What is required
For the records below, output each line exactly as it appears, from the first through the line with "(Fd-3m, diamond, relative".

[Records from a collection]
* * *
{"formula": "CaZn13 (Fm-3c, D23)", "source": "measured", "formation enthalpy [kJ/mol]": -240}
{"formula": "Zn3As2 (tetragonal, 298 K)", "source": "measured", "formation enthalpy [kJ/mol]": -134.7}
{"formula": "CaAl2Si2O8 (anorthite, 298 K)", "source": "measured", "formation enthalpy [kJ/mol]": -4215.6}
{"formula": "Mg2V2O7 (298 K)", "source": "measured", "formation enthalpy [kJ/mol]": -2836}
{"formula": "ScBr3 (R-3, FeCl3 type, 298 K)", "source": "measured", "formation enthalpy [kJ/mol]": -743.1}
{"formula": "GaSe (298.15 K)", "source": "measured", "formation enthalpy [kJ/mol]": -145}
{"formula": "SiO2 (chalcedony, derived from solubility measurements, 298 K)", "source": "measured", "formation enthalpy [kJ/mol]": -909.1}
{"formula": "C (Fd-3m, diamond, relative to α-graphite, 298 K)", "source": "measured", "formation enthalpy [kJ/mol]": 1.9}
{"formula": "Tl2O3 (298.15 K)", "source": "measured", "formation enthalpy [kJ/mol]": -394.6}
{"formula": "HgF2 (298 K)", "source": "measured", "formation enthalpy [kJ/mol]": -405}
{"formula": "Zn3N2 (cubic, 298 K)", "source": "measured", "formation enthalpy [kJ/mol]": -22.6}
{"formula": "H2SeO3", "source": "measured", "formation enthalpy [kJ/mol]": -524}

{"formula": "LiNbO3 (at 632.8 nm, r13, unclamped, 373 K)", "source": "measured", "Pockels coefficient [pm/V]": 10}
{"formula": "ZnTe (at 690 nm, r41, unclamped)", "source": "measured", "Pockels coefficient [pm/V]": 3.97}
{"formula": "ZnTe (at 633 nm, r41, clamped)", "source": "measured", "Pockels coefficient [pm/V]": 4.3}
{"formula": "LiNbO3 (at 633 nm, r33, clamped and unclamped equal, absolute value, congruent, 1 mol% ZrO2)", "source": "measured", "Pockels coefficient [pm/V]": 29}
{"formula": "Ba2NaNb5O15 (at 633 nm, orthorhombic, r23, unclamped, 298 K)", "source": "measured", "Pockels coefficient [pm/V]": 13}
{"formula": "LiNbO3 (r22, unclamped, low frequency)", "source": "measured", "Pockels coefficient [pm/V]": 6.7}
{"formula": "ZnO (at 630 nm, hexagonal, 6mm, r33, clamped)", "source": "measured", "Pockels coefficient [pm/V]": 2.6}
{"formula": "CuCl (F-43m, sphalerite, r41, unclamped, approximate, constant over 450-700 nm)", "source": "measured", "Pockels coefficient [pm/V]": -5}
{"formula": "LiNbO3 (at 633 nm, r13, stoichiometric)", "source": "measured", "Pockels coefficient [pm/V]": 10.4}
{"formula": "KH2PO4 (at 546.1 nm, r41, unclamped, 298 K)", "source": "measured", "Pockels coefficient [pm/V]": -8.77}
{"formula": "BaTiO3 (P4mm, tetragonal, effective r33-(no/ne)^3 r13, at 10 kHz, 299 K)", "source": "measured", "Pockels coefficient [pm/V]": 83}
{"formula": "LiNbO3 (at 3390 nm, trigonal 3m, effective rc = r33 - (no/ne)^3 r13, unclamped)", "source": "measured", "Pockels coefficient [pm/V]": 18}
{"formula": "GaPO4 (at 632.8 nm, alpha-quartz type, r11, clamped, IEEE 176-1987 sign, right-handed crystal, 298 K)", "source": "measured", "Pockels coefficient [pm/V]": -0.9}
{"formula": "Ba0.5Sr0.5TiO3 (film, linear coefficient r, field decreasing)", "source": "measured", "Pockels coefficient [pm/V]": 115}
{"formula": "KH2PO4 (r63)", "source": "measured", "Pockels coefficient [pm/V]": 10.7}
{"formula": "Ba2NaNb5O15 (at 633 nm, orthorhombic mm2, r13, clamped (high frequency))", "source": "measured", "Pockels coefficient [pm/V]": 7}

{"formula": "SiO2 (α-quartz (low temperature))", "source": "measured", "unit cell": "a = 4.913 Å, c = 5.405 Å"}
{"formula": "AgGaGe5Se12 (orthorhombic)", "source": "measured", "unit cell": "a = 12.414 Å"}
{"formula": "BaSr2NpO6 (perovskite)", "source": "measured", "unit cell": "a = 8.735 Å"}
{"formula": "Ni(OH)1.5Br0.5 (C6 type (CdI2))", "source": "measured", "unit cell": "a = 3.18 Å, c = 5.8 Å"}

composition, source, density [g/cm³]
"V (cubic, 298 K)", experimental, 6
* * *
Output below
{"formula": "CaZn13 (Fm-3c, D23)", "source": "measured", "formation enthalpy [kJ/mol]": -240}
{"formula": "Zn3As2 (tetragonal, 298 K)", "source": "measured", "formation enthalpy [kJ/mol]": -134.7}
{"formula": "CaAl2Si2O8 (anorthite, 298 K)", "source": "measured", "formation enthalpy [kJ/mol]": -4215.6}
{"formula": "Mg2V2O7 (298 K)", "source": "measured", "formation enthalpy [kJ/mol]": -2836}
{"formula": "ScBr3 (R-3, FeCl3 type, 298 K)", "source": "measured", "formation enthalpy [kJ/mol]": -743.1}
{"formula": "GaSe (298.15 K)", "source": "measured", "formation enthalpy [kJ/mol]": -145}
{"formula": "SiO2 (chalcedony, derived from solubility measurements, 298 K)", "source": "measured", "formation enthalpy [kJ/mol]": -909.1}
{"formula": "C (Fd-3m, diamond, relative to α-graphite, 298 K)", "source": "measured", "formation enthalpy [kJ/mol]": 1.9}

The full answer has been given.